Aim of the task:
Where a line of the material contains the string "Compound", copy that line.

Given records:
>>
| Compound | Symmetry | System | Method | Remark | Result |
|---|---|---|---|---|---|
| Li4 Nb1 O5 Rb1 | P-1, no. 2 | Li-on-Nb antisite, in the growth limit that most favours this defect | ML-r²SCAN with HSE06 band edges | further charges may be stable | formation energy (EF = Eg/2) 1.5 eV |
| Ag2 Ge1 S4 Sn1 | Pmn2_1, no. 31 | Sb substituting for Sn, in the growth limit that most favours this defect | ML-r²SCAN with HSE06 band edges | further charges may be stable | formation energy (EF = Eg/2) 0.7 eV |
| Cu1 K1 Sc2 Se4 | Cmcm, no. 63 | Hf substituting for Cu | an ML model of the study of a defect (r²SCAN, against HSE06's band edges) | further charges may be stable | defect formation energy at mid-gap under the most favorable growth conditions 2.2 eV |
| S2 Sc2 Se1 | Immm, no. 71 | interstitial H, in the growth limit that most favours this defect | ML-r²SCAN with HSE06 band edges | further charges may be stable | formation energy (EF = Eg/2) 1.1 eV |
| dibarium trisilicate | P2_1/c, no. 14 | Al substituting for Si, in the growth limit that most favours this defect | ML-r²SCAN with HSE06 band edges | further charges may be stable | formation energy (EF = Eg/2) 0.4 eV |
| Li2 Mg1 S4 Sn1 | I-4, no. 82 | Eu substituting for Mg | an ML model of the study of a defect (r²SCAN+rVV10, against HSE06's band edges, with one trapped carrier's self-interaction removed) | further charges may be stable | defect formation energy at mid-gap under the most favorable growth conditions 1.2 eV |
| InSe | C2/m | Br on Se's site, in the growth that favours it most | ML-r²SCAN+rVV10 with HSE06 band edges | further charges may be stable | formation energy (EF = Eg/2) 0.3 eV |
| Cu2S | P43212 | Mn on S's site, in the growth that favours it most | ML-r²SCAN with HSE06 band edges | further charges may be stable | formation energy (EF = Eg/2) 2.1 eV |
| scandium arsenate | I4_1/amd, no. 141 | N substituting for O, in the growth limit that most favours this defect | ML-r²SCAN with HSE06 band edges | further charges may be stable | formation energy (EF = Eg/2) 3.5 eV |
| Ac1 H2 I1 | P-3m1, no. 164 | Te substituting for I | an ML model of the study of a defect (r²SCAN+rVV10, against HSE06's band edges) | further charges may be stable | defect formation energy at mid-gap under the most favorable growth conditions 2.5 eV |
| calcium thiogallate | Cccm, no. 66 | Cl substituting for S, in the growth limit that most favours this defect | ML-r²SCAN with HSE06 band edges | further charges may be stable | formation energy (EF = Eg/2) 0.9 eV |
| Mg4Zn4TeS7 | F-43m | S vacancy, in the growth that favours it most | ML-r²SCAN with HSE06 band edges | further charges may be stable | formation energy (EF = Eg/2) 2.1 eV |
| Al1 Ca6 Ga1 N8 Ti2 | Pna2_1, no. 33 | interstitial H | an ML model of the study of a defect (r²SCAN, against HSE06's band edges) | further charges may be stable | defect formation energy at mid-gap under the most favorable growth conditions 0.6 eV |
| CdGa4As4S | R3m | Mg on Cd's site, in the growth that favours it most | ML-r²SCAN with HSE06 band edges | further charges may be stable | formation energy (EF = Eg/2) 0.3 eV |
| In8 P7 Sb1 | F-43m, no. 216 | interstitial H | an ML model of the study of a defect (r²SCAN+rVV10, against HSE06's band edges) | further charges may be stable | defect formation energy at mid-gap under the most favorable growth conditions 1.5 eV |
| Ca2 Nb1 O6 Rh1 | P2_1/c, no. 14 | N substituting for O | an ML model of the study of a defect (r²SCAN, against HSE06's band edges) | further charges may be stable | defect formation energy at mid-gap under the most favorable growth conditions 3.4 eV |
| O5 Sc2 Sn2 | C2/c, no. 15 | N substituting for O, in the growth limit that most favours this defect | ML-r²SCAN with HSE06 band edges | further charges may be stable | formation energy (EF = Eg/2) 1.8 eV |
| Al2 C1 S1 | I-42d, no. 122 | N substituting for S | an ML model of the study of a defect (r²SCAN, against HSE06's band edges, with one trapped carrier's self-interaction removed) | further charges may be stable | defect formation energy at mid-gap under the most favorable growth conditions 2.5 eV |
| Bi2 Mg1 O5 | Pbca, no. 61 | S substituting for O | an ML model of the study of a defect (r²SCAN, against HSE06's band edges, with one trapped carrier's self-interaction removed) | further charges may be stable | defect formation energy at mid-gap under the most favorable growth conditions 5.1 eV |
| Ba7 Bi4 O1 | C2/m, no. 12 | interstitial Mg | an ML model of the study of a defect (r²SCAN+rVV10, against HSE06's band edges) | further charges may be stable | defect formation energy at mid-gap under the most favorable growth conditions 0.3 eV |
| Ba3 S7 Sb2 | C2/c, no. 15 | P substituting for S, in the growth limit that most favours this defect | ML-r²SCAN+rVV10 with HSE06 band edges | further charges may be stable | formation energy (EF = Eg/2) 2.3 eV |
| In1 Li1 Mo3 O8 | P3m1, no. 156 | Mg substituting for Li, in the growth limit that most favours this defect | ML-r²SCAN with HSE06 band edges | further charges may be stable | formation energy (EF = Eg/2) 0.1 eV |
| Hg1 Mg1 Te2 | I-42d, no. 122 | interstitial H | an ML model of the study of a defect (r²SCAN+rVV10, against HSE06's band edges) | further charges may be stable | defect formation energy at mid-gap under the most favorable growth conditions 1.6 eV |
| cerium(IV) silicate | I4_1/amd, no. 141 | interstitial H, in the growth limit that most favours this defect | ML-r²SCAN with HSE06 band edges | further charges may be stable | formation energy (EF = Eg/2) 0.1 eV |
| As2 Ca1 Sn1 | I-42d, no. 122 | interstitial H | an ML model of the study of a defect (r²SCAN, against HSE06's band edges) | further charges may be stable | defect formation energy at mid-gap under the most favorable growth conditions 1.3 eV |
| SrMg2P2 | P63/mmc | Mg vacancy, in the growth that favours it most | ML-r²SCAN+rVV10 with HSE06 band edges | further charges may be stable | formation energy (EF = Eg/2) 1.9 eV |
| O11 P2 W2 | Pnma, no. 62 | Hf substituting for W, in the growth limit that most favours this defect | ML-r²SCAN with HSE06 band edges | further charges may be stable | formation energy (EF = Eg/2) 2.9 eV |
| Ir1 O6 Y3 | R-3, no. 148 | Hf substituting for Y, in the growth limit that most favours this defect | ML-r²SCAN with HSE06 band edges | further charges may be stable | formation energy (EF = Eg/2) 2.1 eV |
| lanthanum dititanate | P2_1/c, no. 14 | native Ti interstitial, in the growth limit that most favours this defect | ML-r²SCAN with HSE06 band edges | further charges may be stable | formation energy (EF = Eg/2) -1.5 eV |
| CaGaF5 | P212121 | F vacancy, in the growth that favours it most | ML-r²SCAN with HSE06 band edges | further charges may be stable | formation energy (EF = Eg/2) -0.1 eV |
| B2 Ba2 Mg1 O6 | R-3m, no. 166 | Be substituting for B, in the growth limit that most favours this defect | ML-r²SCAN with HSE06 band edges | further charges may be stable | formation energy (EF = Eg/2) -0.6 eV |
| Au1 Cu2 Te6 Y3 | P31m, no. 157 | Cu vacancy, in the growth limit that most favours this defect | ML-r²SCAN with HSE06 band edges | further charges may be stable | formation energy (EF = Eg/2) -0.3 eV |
<<
>>
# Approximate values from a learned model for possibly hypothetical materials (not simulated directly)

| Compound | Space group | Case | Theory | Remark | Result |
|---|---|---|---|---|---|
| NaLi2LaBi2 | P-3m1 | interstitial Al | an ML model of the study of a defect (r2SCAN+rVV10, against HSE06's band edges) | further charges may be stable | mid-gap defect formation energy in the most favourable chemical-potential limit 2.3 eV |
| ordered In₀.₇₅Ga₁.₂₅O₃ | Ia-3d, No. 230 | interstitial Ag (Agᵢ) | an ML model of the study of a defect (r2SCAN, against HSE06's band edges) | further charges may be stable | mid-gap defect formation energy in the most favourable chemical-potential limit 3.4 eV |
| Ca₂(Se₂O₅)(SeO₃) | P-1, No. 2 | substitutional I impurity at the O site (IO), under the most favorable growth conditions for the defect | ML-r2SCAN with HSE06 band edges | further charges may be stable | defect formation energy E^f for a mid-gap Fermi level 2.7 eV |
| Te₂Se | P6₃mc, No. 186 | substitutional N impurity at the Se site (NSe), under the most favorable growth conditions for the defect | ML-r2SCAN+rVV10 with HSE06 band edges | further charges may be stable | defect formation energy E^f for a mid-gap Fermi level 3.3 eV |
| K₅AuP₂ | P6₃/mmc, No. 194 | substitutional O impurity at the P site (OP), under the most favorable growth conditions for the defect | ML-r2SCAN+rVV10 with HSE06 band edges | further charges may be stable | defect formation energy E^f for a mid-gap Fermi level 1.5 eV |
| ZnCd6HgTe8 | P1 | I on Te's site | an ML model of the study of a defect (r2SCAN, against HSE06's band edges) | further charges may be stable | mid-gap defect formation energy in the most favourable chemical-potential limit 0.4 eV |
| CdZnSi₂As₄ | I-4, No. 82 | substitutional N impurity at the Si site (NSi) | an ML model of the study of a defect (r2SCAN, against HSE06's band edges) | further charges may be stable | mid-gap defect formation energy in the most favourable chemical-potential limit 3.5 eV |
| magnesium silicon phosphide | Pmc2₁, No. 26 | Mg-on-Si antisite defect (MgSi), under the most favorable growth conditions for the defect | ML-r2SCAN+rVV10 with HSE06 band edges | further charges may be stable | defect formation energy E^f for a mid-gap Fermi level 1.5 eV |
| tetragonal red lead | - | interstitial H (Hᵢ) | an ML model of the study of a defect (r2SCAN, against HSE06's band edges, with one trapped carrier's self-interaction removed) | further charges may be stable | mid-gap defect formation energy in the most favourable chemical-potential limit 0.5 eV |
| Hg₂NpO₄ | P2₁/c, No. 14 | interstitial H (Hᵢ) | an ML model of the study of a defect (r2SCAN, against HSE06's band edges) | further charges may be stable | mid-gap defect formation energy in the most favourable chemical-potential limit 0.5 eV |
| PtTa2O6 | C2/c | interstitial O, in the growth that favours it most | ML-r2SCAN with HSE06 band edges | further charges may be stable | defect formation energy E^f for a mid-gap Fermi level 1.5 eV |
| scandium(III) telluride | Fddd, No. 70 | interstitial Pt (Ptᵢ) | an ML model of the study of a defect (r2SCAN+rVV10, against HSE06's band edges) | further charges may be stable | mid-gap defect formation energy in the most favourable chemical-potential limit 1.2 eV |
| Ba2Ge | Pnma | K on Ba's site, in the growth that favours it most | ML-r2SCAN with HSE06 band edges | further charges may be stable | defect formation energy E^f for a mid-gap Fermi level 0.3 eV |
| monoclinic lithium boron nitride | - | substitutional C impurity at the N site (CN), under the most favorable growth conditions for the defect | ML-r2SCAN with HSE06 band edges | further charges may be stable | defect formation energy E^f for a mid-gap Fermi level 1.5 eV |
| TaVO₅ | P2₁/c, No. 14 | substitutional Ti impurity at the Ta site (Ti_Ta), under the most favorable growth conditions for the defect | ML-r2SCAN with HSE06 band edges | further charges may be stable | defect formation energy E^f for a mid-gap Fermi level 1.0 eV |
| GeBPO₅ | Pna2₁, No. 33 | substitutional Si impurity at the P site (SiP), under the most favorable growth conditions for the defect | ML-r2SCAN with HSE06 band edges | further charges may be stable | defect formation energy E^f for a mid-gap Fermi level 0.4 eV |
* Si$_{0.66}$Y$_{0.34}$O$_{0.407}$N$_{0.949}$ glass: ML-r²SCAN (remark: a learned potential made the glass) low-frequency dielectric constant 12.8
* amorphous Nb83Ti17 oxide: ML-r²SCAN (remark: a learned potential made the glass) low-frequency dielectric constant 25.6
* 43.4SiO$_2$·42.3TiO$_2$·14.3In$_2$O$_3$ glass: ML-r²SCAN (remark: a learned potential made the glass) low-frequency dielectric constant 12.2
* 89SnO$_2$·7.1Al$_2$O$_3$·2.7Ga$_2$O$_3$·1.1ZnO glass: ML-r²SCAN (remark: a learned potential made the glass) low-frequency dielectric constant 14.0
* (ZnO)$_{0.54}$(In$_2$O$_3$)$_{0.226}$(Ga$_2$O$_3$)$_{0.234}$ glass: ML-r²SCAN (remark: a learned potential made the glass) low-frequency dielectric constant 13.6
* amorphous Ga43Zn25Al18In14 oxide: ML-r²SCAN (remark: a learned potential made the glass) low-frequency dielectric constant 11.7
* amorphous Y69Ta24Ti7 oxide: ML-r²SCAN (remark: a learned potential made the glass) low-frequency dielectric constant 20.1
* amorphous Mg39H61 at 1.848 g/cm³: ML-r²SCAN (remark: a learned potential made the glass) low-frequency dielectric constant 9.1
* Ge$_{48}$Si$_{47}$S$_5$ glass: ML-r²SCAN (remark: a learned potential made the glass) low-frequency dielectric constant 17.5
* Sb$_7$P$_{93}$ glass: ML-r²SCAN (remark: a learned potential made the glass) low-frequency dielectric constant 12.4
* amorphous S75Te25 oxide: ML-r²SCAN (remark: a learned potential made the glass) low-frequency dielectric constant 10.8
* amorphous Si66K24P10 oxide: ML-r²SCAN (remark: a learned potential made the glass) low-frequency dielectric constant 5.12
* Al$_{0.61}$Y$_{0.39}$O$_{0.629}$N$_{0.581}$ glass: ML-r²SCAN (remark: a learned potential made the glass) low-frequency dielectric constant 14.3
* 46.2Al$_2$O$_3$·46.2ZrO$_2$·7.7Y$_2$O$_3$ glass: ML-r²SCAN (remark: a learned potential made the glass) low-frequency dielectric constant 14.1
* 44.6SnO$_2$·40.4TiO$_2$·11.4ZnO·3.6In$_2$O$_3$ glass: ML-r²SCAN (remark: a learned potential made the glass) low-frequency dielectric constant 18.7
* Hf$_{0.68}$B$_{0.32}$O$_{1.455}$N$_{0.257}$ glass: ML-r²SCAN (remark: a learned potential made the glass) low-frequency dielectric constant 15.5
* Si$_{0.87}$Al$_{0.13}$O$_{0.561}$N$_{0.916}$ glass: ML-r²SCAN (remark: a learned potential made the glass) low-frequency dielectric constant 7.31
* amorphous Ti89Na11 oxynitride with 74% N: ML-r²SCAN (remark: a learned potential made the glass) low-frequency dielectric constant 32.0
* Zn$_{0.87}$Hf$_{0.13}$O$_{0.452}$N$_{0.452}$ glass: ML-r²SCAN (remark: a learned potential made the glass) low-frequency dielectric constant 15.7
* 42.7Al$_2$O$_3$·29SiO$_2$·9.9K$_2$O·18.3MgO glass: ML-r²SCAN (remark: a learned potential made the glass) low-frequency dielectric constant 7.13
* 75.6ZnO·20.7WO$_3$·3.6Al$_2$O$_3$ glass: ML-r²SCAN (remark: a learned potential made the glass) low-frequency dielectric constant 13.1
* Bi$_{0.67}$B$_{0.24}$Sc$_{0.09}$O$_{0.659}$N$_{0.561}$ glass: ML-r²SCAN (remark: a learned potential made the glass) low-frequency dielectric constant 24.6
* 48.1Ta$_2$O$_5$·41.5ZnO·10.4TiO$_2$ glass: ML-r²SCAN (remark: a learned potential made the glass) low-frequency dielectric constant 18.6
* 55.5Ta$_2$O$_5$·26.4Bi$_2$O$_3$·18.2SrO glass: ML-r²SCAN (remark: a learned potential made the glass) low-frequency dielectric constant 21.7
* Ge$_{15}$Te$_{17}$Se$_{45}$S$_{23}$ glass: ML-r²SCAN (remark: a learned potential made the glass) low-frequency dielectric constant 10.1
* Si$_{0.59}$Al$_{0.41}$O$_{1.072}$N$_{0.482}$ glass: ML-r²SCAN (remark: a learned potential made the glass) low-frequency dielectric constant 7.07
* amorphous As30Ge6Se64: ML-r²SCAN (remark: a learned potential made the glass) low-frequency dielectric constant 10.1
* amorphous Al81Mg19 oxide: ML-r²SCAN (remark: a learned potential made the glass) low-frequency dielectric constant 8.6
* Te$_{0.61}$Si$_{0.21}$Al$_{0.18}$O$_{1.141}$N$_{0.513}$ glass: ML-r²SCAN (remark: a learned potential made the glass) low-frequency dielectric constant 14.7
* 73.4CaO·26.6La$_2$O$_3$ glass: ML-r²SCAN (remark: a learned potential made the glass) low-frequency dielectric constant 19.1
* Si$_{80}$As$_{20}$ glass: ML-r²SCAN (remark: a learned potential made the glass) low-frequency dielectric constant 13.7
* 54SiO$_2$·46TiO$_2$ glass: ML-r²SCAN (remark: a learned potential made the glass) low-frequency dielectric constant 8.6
<<
>>
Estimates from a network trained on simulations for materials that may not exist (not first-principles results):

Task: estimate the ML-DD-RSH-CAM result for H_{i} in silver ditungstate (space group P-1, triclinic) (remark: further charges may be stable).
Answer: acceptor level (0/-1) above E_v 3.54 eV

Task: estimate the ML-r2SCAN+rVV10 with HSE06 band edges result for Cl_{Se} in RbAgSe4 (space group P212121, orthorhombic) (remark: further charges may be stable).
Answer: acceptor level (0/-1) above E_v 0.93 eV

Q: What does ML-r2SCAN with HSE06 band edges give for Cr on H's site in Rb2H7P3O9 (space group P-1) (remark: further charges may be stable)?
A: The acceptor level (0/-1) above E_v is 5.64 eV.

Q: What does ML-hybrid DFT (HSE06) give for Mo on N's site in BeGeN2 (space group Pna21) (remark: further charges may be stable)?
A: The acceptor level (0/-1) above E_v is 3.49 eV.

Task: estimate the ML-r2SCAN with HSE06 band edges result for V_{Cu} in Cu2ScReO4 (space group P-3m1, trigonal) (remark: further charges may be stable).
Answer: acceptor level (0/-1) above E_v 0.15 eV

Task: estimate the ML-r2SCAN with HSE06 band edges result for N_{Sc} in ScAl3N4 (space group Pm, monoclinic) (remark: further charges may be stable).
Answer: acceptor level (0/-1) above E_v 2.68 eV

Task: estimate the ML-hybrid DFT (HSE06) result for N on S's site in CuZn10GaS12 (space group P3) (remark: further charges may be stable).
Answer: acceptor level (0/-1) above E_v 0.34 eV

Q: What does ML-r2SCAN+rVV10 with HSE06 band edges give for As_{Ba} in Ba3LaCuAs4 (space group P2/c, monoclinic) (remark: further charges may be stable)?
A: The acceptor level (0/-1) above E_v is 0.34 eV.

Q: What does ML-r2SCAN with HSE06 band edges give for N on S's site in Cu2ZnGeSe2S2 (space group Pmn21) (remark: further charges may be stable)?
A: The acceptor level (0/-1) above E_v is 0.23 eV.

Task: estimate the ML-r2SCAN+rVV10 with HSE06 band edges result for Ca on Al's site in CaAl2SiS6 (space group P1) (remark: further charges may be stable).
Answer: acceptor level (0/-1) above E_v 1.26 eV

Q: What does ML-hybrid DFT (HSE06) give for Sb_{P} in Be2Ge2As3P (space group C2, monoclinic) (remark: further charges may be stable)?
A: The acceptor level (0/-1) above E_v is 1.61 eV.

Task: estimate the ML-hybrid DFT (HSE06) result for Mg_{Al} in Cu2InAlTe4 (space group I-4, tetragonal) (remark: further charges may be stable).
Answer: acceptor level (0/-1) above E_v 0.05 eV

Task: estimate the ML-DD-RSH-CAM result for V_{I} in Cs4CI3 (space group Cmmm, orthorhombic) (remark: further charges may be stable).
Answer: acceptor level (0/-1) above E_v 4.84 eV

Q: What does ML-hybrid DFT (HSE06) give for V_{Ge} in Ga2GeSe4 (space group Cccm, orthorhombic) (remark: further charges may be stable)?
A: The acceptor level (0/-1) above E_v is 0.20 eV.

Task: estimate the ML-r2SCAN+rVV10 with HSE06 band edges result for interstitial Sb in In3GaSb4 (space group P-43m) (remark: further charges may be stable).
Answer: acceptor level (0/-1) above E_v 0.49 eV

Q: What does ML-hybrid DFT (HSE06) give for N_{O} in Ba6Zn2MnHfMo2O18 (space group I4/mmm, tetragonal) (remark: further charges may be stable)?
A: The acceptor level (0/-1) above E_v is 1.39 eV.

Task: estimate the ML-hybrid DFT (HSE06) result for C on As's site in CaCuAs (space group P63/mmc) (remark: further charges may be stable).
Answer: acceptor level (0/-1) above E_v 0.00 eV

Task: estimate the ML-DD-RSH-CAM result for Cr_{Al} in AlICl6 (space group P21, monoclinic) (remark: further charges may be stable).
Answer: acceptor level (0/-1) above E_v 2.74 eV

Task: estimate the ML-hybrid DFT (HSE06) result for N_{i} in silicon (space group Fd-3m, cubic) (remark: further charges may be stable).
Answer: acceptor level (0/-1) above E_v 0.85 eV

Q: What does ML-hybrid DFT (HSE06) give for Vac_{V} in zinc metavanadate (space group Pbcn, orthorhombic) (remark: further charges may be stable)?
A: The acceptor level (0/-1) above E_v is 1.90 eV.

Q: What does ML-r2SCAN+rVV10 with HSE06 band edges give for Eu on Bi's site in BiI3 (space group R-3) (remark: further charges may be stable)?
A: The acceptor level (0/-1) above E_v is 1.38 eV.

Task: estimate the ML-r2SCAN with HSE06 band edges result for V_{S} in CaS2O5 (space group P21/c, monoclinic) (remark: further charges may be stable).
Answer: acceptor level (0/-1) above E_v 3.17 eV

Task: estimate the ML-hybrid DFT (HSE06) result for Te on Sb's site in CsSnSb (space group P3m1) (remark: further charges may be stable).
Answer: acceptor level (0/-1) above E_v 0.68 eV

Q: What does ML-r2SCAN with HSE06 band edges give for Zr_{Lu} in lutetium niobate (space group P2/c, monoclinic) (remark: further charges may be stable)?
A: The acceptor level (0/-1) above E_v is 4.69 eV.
<<
Answer below:
| Compound | Symmetry | System | Method | Remark | Result |
| Compound | Space group | Case | Theory | Remark | Result |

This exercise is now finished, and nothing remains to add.